Task - Your task is to print each record exactly as it reads.

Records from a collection
amorphous Sn58La42 oxynitride with 30% N | ML-r2SCAN+rVV10 (remark: a learned potential made the glass) | Young modulus: 91 GPa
# Surrogate-model predictions for materials that may not exist

compound & symmetry & case & method & surface energy σ [J m⁻²] \\
\hline
Zr & P6$_{3}$/mmc & (10-11)-oriented surface & ML-r2SCAN & 1.79 \\
BiYIn$_{2}$S$_{6}$ & P31m & (11-21)-oriented surface & ML-r2SCAN+rVV10 & 0.59 \\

Solution -
amorphous Sn58La42 oxynitride with 30% N | ML-r2SCAN+rVV10 (remark: a learned potential made the glass) | Young modulus: 91 GPa
# Surrogate-model predictions for materials that may not exist

compound & symmetry & case & method & surface energy σ [J m⁻²] \\
\hline
Zr & P6$_{3}$/mmc & (10-11)-oriented surface & ML-r2SCAN & 1.79 \\
BiYIn$_{2}$S$_{6}$ & P31m & (11-21)-oriented surface & ML-r2SCAN+rVV10 & 0.59 \\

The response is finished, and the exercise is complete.